Repeat only what appears from the line containing "Calculated properties" through the last line of the listing below, exactly as written.

[[ INFORMATION PROVIDED, beginning ]]

At the PBEsol level, GaY2Ge2 in C2/m shows a density of electronic states g(E) within roughly 0.4 eV on either side of the Fermi level of 0.477 states/eV per atom, an arithmetic mean of the Voigt and Reuss shear moduli of 48.99 GPa, a Young's modulus E in the Hill approximation of 122.8 GPa, a Poisson's ratio νH in the Hill approximation of 0.253, a polycrystalline P-wave velocity of 4.867 km/s and a transverse sound velocity vt of the polycrystalline aggregate of 2.798 km/s.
Calculated properties

Calculations on TlAl2CP (P4mm) with DFT-LDA yield a volume of 18.8 Å³/atom.

Calculations on Fe2PtPd (P4/mmm) with SevenNet-0 (machine-learned potential) yield a volume of 13.9 Å³/atom.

[[ INFORMATION PROVIDED, end ]]

OUTPUT BELOW
Calculated properties

Calculations on TlAl2CP (P4mm) with DFT-LDA yield a volume of 18.8 Å³/atom.

Calculations on Fe2PtPd (P4/mmm) with SevenNet-0 (machine-learned potential) yield a volume of 13.9 Å³/atom.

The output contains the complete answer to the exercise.